| Required action |
Among the entries below, find the lines that contain the string "distance". State only how many there are.
Start of Data listing
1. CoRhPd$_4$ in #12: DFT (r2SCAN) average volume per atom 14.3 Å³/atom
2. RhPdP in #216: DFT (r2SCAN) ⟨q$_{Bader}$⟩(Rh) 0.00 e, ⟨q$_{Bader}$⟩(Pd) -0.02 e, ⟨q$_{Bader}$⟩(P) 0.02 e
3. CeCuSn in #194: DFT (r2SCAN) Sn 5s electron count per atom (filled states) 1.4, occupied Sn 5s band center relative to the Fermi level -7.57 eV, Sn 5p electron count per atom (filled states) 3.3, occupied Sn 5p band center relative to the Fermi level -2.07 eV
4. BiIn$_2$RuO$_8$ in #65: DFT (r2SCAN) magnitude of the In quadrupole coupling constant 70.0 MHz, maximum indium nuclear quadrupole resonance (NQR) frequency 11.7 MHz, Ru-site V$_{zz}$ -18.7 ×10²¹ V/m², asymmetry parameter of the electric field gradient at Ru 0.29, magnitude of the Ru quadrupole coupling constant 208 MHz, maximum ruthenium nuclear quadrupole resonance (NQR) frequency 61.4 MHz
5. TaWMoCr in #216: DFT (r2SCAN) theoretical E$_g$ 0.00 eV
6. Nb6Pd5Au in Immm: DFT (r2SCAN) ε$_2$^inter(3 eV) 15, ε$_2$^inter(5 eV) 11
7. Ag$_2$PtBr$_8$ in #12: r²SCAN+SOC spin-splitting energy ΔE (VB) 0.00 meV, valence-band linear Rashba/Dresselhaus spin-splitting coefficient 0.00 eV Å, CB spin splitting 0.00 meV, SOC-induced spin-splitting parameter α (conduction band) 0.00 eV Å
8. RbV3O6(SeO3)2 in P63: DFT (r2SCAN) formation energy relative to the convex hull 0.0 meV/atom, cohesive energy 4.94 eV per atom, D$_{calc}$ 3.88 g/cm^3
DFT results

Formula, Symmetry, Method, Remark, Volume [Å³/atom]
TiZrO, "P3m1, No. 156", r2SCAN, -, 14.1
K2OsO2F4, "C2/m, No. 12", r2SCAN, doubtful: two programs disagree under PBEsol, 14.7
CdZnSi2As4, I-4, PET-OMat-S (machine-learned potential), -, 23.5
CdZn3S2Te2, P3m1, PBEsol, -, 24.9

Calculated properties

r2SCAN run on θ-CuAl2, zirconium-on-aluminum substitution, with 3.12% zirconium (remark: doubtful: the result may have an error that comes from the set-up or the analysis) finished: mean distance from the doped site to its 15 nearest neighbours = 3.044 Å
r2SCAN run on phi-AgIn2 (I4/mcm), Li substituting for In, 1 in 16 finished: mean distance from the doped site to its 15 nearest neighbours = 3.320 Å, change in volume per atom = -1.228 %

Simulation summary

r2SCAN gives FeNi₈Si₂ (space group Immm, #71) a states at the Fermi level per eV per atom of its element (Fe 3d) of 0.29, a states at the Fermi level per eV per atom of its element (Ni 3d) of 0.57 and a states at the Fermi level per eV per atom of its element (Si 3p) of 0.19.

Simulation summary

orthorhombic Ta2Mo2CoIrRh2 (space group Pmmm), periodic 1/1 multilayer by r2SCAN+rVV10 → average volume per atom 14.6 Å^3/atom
End of Data listing
| Result of the exercise |
2